- **Exercise directions**
Down to the last line, output the records below exactly.

- **Excerpted records**
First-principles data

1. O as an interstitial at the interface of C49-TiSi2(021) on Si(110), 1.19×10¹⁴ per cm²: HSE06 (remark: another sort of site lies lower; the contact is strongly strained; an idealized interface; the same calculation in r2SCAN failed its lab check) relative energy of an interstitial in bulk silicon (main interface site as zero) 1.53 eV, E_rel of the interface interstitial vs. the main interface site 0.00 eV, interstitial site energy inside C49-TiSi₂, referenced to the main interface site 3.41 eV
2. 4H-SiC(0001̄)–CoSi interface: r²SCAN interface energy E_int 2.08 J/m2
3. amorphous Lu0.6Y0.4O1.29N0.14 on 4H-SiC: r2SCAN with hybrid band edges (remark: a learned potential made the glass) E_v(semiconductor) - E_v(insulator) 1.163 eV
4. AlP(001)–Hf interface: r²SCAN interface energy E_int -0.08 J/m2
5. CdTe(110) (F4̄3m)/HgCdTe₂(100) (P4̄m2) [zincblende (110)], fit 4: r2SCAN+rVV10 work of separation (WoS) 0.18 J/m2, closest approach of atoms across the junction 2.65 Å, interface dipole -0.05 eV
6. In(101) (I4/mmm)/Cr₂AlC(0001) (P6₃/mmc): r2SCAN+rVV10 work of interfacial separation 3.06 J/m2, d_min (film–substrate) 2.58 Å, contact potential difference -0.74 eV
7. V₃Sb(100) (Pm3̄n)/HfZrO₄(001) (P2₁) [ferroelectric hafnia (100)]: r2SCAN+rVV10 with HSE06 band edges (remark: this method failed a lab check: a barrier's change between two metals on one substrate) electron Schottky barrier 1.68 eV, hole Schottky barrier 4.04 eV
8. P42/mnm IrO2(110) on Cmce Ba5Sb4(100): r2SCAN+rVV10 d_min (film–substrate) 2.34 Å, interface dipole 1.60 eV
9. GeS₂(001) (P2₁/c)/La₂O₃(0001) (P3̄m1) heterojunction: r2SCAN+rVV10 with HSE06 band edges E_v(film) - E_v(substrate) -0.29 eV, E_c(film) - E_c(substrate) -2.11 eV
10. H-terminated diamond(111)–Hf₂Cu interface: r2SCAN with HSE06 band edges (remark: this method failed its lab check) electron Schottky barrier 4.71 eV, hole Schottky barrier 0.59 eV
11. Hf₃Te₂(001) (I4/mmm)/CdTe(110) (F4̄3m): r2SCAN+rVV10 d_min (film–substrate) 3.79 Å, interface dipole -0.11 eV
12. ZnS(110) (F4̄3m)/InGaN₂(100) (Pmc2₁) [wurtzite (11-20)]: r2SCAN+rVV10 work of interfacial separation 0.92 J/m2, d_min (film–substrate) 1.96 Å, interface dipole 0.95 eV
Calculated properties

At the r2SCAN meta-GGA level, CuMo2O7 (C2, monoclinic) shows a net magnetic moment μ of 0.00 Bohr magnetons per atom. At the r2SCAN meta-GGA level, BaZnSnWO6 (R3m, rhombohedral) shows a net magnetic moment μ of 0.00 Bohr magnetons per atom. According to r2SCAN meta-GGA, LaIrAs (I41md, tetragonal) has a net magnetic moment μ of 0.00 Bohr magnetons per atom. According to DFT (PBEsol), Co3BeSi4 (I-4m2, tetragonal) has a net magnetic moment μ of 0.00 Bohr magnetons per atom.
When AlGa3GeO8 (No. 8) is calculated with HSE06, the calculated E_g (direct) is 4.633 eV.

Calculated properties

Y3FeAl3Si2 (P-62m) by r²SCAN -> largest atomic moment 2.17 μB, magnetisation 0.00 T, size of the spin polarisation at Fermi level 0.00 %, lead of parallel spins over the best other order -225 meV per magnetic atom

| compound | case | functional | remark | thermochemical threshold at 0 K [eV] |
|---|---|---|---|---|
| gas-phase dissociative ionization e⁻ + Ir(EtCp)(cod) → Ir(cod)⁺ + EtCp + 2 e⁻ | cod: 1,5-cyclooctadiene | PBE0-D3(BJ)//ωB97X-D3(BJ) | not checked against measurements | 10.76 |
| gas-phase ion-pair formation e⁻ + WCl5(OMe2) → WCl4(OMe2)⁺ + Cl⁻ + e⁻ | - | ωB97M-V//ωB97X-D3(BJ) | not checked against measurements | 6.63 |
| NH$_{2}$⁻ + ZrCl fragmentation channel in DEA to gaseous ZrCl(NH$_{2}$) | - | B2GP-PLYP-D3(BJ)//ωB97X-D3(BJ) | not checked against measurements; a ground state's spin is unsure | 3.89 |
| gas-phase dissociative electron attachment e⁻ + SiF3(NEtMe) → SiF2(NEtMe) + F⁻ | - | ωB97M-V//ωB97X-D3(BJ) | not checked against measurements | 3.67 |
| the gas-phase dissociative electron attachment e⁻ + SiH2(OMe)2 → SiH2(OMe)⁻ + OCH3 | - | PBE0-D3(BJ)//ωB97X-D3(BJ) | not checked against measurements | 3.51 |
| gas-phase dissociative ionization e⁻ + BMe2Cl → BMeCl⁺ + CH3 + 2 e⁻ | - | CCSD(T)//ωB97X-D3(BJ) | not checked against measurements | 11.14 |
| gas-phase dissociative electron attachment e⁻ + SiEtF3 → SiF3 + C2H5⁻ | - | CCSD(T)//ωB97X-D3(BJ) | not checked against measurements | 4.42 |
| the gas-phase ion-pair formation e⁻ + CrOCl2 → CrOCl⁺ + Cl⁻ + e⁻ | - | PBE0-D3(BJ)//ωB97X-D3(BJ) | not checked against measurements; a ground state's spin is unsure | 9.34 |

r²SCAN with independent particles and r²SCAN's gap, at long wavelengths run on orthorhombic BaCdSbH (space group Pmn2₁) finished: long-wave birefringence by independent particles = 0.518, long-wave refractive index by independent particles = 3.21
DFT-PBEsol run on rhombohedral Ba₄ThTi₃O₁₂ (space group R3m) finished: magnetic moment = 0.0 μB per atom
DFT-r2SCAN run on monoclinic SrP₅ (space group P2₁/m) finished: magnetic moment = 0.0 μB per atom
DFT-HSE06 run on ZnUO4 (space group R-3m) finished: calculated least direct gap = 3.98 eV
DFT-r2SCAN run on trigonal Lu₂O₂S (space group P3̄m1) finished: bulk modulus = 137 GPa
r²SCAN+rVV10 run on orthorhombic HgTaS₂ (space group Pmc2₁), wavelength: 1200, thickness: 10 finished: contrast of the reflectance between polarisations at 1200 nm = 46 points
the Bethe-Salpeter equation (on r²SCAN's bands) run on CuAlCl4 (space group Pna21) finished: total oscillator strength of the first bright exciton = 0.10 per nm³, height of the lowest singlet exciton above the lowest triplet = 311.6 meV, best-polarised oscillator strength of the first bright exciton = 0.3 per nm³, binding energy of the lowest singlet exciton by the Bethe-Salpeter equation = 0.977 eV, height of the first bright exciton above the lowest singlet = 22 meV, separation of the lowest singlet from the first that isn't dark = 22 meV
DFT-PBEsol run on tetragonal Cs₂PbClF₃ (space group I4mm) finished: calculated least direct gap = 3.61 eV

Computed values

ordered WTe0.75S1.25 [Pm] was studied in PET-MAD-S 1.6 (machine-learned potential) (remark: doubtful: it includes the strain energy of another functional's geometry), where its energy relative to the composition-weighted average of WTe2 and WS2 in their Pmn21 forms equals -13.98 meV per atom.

- **Written answer**
First-principles data

1. O as an interstitial at the interface of C49-TiSi2(021) on Si(110), 1.19×10¹⁴ per cm²: HSE06 (remark: another sort of site lies lower; the contact is strongly strained; an idealized interface; the same calculation in r2SCAN failed its lab check) relative energy of an interstitial in bulk silicon (main interface site as zero) 1.53 eV, E_rel of the interface interstitial vs. the main interface site 0.00 eV, interstitial site energy inside C49-TiSi₂, referenced to the main interface site 3.41 eV
2. 4H-SiC(0001̄)–CoSi interface: r²SCAN interface energy E_int 2.08 J/m2
3. amorphous Lu0.6Y0.4O1.29N0.14 on 4H-SiC: r2SCAN with hybrid band edges (remark: a learned potential made the glass) E_v(semiconductor) - E_v(insulator) 1.163 eV
4. AlP(001)–Hf interface: r²SCAN interface energy E_int -0.08 J/m2
5. CdTe(110) (F4̄3m)/HgCdTe₂(100) (P4̄m2) [zincblende (110)], fit 4: r2SCAN+rVV10 work of separation (WoS) 0.18 J/m2, closest approach of atoms across the junction 2.65 Å, interface dipole -0.05 eV
6. In(101) (I4/mmm)/Cr₂AlC(0001) (P6₃/mmc): r2SCAN+rVV10 work of interfacial separation 3.06 J/m2, d_min (film–substrate) 2.58 Å, contact potential difference -0.74 eV
7. V₃Sb(100) (Pm3̄n)/HfZrO₄(001) (P2₁) [ferroelectric hafnia (100)]: r2SCAN+rVV10 with HSE06 band edges (remark: this method failed a lab check: a barrier's change between two metals on one substrate) electron Schottky barrier 1.68 eV, hole Schottky barrier 4.04 eV
8. P42/mnm IrO2(110) on Cmce Ba5Sb4(100): r2SCAN+rVV10 d_min (film–substrate) 2.34 Å, interface dipole 1.60 eV
9. GeS₂(001) (P2₁/c)/La₂O₃(0001) (P3̄m1) heterojunction: r2SCAN+rVV10 with HSE06 band edges E_v(film) - E_v(substrate) -0.29 eV, E_c(film) - E_c(substrate) -2.11 eV
10. H-terminated diamond(111)–Hf₂Cu interface: r2SCAN with HSE06 band edges (remark: this method failed its lab check) electron Schottky barrier 4.71 eV, hole Schottky barrier 0.59 eV
11. Hf₃Te₂(001) (I4/mmm)/CdTe(110) (F4̄3m): r2SCAN+rVV10 d_min (film–substrate) 3.79 Å, interface dipole -0.11 eV
12. ZnS(110) (F4̄3m)/InGaN₂(100) (Pmc2₁) [wurtzite (11-20)]: r2SCAN+rVV10 work of interfacial separation 0.92 J/m2, d_min (film–substrate) 1.96 Å, interface dipole 0.95 eV
Calculated properties

At the r2SCAN meta-GGA level, CuMo2O7 (C2, monoclinic) shows a net magnetic moment μ of 0.00 Bohr magnetons per atom. At the r2SCAN meta-GGA level, BaZnSnWO6 (R3m, rhombohedral) shows a net magnetic moment μ of 0.00 Bohr magnetons per atom. According to r2SCAN meta-GGA, LaIrAs (I41md, tetragonal) has a net magnetic moment μ of 0.00 Bohr magnetons per atom. According to DFT (PBEsol), Co3BeSi4 (I-4m2, tetragonal) has a net magnetic moment μ of 0.00 Bohr magnetons per atom.
When AlGa3GeO8 (No. 8) is calculated with HSE06, the calculated E_g (direct) is 4.633 eV.

Calculated properties

Y3FeAl3Si2 (P-62m) by r²SCAN -> largest atomic moment 2.17 μB, magnetisation 0.00 T, size of the spin polarisation at Fermi level 0.00 %, lead of parallel spins over the best other order -225 meV per magnetic atom

| compound | case | functional | remark | thermochemical threshold at 0 K [eV] |
|---|---|---|---|---|
| gas-phase dissociative ionization e⁻ + Ir(EtCp)(cod) → Ir(cod)⁺ + EtCp + 2 e⁻ | cod: 1,5-cyclooctadiene | PBE0-D3(BJ)//ωB97X-D3(BJ) | not checked against measurements | 10.76 |
| gas-phase ion-pair formation e⁻ + WCl5(OMe2) → WCl4(OMe2)⁺ + Cl⁻ + e⁻ | - | ωB97M-V//ωB97X-D3(BJ) | not checked against measurements | 6.63 |
| NH$_{2}$⁻ + ZrCl fragmentation channel in DEA to gaseous ZrCl(NH$_{2}$) | - | B2GP-PLYP-D3(BJ)//ωB97X-D3(BJ) | not checked against measurements; a ground state's spin is unsure | 3.89 |
| gas-phase dissociative electron attachment e⁻ + SiF3(NEtMe) → SiF2(NEtMe) + F⁻ | - | ωB97M-V//ωB97X-D3(BJ) | not checked against measurements | 3.67 |
| the gas-phase dissociative electron attachment e⁻ + SiH2(OMe)2 → SiH2(OMe)⁻ + OCH3 | - | PBE0-D3(BJ)//ωB97X-D3(BJ) | not checked against measurements | 3.51 |
| gas-phase dissociative ionization e⁻ + BMe2Cl → BMeCl⁺ + CH3 + 2 e⁻ | - | CCSD(T)//ωB97X-D3(BJ) | not checked against measurements | 11.14 |
| gas-phase dissociative electron attachment e⁻ + SiEtF3 → SiF3 + C2H5⁻ | - | CCSD(T)//ωB97X-D3(BJ) | not checked against measurements | 4.42 |
| the gas-phase ion-pair formation e⁻ + CrOCl2 → CrOCl⁺ + Cl⁻ + e⁻ | - | PBE0-D3(BJ)//ωB97X-D3(BJ) | not checked against measurements; a ground state's spin is unsure | 9.34 |

r²SCAN with independent particles and r²SCAN's gap, at long wavelengths run on orthorhombic BaCdSbH (space group Pmn2₁) finished: long-wave birefringence by independent particles = 0.518, long-wave refractive index by independent particles = 3.21
DFT-PBEsol run on rhombohedral Ba₄ThTi₃O₁₂ (space group R3m) finished: magnetic moment = 0.0 μB per atom
DFT-r2SCAN run on monoclinic SrP₅ (space group P2₁/m) finished: magnetic moment = 0.0 μB per atom
DFT-HSE06 run on ZnUO4 (space group R-3m) finished: calculated least direct gap = 3.98 eV
DFT-r2SCAN run on trigonal Lu₂O₂S (space group P3̄m1) finished: bulk modulus = 137 GPa
r²SCAN+rVV10 run on orthorhombic HgTaS₂ (space group Pmc2₁), wavelength: 1200, thickness: 10 finished: contrast of the reflectance between polarisations at 1200 nm = 46 points
the Bethe-Salpeter equation (on r²SCAN's bands) run on CuAlCl4 (space group Pna21) finished: total oscillator strength of the first bright exciton = 0.10 per nm³, height of the lowest singlet exciton above the lowest triplet = 311.6 meV, best-polarised oscillator strength of the first bright exciton = 0.3 per nm³, binding energy of the lowest singlet exciton by the Bethe-Salpeter equation = 0.977 eV, height of the first bright exciton above the lowest singlet = 22 meV, separation of the lowest singlet from the first that isn't dark = 22 meV
DFT-PBEsol run on tetragonal Cs₂PbClF₃ (space group I4mm) finished: calculated least direct gap = 3.61 eV

Computed values

ordered WTe0.75S1.25 [Pm] was studied in PET-MAD-S 1.6 (machine-learned potential) (remark: doubtful: it includes the strain energy of another functional's geometry), where its energy relative to the composition-weighted average of WTe2 and WS2 in their Pmn21 forms equals -13.98 meV per atom.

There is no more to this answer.